_Task statement:_
Beginning with the line where "With PET-OMAD-S (machine-learned" occurs, transcribe every line exactly through the last line of the listing below, and no others.

#### Dataset extract ####

Computed values

CrAu4 (space group I4/m); r2SCAN; calculated VBM–CBM gap 0.00 eV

With PET-OMAD-S (machine-learned potential), we obtain for a (10-10)-oriented rhombohedral TiTaC2 surface (space group R-3m) (film 4.5 angstroms in thickness) an E_surf of 4.33 J m-2.
With rev-vdW-DF2, we obtain for a 2D form of rhombohedral Sc2Se2Te (space group R3m) (number of layers: 1) an average nearest-neighbour interatomic distance of 2.738 Å, a geometric thickness (center to center of the outermost atoms) of 6.458 Å and a lattice parameter a of 3.916 Å.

####

_Task answer:_
With PET-OMAD-S (machine-learned potential), we obtain for a (10-10)-oriented rhombohedral TiTaC2 surface (space group R-3m) (film 4.5 angstroms in thickness) an E_surf of 4.33 J m-2.
With rev-vdW-DF2, we obtain for a 2D form of rhombohedral Sc2Se2Te (space group R3m) (number of layers: 1) an average nearest-neighbour interatomic distance of 2.738 Å, a geometric thickness (center to center of the outermost atoms) of 6.458 Å and a lattice parameter a of 3.916 Å.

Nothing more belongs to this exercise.